WHAT THIS TASK INVOLVES » The required result is each line of the entries below containing the string "orthorhombic".

++++

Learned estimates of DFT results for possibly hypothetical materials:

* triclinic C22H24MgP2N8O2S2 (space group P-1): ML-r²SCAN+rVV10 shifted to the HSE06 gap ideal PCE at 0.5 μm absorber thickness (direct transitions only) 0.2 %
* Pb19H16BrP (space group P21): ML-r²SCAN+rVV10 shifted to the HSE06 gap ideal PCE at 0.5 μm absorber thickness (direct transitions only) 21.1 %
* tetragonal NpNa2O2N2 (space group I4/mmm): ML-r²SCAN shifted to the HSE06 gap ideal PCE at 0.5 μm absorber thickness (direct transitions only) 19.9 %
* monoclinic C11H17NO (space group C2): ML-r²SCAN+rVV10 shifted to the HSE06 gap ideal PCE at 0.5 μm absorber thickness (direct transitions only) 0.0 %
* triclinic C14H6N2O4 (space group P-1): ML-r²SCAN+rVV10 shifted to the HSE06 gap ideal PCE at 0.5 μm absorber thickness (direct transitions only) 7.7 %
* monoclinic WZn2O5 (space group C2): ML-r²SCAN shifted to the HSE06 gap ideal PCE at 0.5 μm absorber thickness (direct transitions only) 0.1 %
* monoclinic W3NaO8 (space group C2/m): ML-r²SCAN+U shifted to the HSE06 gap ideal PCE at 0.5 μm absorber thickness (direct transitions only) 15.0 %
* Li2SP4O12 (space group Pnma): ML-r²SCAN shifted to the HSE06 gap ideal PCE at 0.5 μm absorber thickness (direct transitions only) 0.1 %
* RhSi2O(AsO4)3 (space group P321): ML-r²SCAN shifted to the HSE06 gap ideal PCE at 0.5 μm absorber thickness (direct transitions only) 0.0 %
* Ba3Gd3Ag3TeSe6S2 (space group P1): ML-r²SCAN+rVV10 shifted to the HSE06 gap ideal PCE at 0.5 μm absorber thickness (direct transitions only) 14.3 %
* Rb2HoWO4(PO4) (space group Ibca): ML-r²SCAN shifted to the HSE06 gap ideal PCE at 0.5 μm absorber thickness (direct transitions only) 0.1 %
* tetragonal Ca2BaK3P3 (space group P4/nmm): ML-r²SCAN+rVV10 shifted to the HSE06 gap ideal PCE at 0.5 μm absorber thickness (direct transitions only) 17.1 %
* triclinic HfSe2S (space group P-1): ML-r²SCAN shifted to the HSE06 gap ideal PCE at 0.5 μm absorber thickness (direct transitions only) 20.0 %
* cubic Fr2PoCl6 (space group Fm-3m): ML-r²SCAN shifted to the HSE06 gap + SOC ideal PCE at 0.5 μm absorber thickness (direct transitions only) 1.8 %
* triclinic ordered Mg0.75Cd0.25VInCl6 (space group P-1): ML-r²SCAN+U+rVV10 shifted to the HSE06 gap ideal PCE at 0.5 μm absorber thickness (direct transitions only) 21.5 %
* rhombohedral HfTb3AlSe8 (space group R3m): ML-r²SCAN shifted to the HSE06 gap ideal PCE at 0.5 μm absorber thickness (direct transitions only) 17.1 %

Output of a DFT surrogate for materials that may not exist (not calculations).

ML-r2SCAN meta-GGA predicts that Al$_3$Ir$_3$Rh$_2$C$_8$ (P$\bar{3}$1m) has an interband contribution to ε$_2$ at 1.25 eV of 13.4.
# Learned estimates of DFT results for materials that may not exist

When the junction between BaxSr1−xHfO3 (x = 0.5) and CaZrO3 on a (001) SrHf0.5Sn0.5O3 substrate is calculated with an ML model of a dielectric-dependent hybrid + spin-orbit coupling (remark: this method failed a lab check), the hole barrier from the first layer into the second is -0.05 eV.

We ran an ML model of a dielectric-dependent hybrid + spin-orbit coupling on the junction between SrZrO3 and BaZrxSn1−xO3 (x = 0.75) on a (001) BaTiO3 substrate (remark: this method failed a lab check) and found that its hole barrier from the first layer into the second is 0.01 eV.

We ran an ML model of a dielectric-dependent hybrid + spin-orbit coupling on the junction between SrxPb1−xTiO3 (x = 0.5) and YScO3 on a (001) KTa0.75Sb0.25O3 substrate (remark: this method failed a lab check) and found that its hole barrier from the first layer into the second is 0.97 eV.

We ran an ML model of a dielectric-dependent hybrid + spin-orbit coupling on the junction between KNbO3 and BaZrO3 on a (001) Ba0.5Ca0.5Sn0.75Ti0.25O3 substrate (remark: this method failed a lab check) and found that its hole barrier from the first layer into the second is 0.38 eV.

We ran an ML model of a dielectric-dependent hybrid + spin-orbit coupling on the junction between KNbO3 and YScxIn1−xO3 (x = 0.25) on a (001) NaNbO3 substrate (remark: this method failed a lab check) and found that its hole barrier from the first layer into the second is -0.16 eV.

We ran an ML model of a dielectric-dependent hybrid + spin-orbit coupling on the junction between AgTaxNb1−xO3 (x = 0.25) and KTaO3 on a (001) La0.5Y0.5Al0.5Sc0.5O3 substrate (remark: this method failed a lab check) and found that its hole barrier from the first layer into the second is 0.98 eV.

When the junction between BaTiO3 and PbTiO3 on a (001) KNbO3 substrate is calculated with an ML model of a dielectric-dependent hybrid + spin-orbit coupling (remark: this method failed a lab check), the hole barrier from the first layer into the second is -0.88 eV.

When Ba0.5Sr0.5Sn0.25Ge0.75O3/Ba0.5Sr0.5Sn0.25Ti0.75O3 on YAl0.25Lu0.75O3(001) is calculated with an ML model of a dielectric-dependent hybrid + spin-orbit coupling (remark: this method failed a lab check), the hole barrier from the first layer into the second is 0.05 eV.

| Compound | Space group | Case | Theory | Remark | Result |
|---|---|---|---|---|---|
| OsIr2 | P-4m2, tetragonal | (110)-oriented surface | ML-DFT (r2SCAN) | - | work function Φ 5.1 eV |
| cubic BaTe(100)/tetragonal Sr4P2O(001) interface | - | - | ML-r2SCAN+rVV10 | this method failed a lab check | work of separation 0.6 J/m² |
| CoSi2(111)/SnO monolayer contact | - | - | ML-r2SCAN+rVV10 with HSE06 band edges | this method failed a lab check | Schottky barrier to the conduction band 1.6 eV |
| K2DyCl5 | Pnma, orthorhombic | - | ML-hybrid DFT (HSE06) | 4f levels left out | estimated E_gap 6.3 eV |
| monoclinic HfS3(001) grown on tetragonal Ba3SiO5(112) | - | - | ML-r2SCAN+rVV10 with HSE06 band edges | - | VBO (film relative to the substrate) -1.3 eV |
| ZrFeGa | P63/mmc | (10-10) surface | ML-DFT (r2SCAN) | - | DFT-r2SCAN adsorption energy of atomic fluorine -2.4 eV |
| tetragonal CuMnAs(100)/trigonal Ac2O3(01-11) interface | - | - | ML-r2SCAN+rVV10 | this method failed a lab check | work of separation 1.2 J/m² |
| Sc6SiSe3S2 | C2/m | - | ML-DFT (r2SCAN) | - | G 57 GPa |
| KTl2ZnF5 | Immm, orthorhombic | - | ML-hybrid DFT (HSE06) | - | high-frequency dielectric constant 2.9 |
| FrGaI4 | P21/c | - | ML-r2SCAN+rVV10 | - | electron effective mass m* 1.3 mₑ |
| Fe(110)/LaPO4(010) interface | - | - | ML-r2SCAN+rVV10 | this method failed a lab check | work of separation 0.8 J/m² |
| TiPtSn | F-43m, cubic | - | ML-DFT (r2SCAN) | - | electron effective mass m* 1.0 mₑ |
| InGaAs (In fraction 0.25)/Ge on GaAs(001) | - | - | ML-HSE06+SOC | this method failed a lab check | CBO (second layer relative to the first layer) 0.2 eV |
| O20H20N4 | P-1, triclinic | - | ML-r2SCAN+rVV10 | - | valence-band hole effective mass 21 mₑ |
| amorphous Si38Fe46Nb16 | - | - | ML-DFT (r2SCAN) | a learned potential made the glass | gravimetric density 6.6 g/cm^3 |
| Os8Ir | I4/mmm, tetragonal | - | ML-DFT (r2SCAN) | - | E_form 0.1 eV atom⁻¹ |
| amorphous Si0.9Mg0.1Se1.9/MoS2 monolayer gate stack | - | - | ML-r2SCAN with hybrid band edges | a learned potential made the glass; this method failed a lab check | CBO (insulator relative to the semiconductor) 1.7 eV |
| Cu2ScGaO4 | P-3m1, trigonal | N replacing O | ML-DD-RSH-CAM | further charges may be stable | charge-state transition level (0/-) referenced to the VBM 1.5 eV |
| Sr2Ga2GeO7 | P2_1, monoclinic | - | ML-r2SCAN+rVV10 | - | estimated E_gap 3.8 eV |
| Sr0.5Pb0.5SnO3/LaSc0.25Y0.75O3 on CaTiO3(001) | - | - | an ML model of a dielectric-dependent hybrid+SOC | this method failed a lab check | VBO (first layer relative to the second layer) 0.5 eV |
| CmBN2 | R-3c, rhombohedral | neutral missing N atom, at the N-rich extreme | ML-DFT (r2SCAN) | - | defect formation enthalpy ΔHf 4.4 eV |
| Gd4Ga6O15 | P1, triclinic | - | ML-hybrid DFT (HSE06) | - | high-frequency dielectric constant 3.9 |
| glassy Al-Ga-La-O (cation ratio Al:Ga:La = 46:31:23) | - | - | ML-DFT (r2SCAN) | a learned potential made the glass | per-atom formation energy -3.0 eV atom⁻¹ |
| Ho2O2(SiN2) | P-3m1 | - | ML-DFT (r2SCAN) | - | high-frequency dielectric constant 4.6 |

++++

RESPONSE »
| K2DyCl5 | Pnma, orthorhombic | - | ML-hybrid DFT (HSE06) | 4f levels left out | estimated E_gap 6.3 eV |
| KTl2ZnF5 | Immm, orthorhombic | - | ML-hybrid DFT (HSE06) | - | high-frequency dielectric constant 2.9 |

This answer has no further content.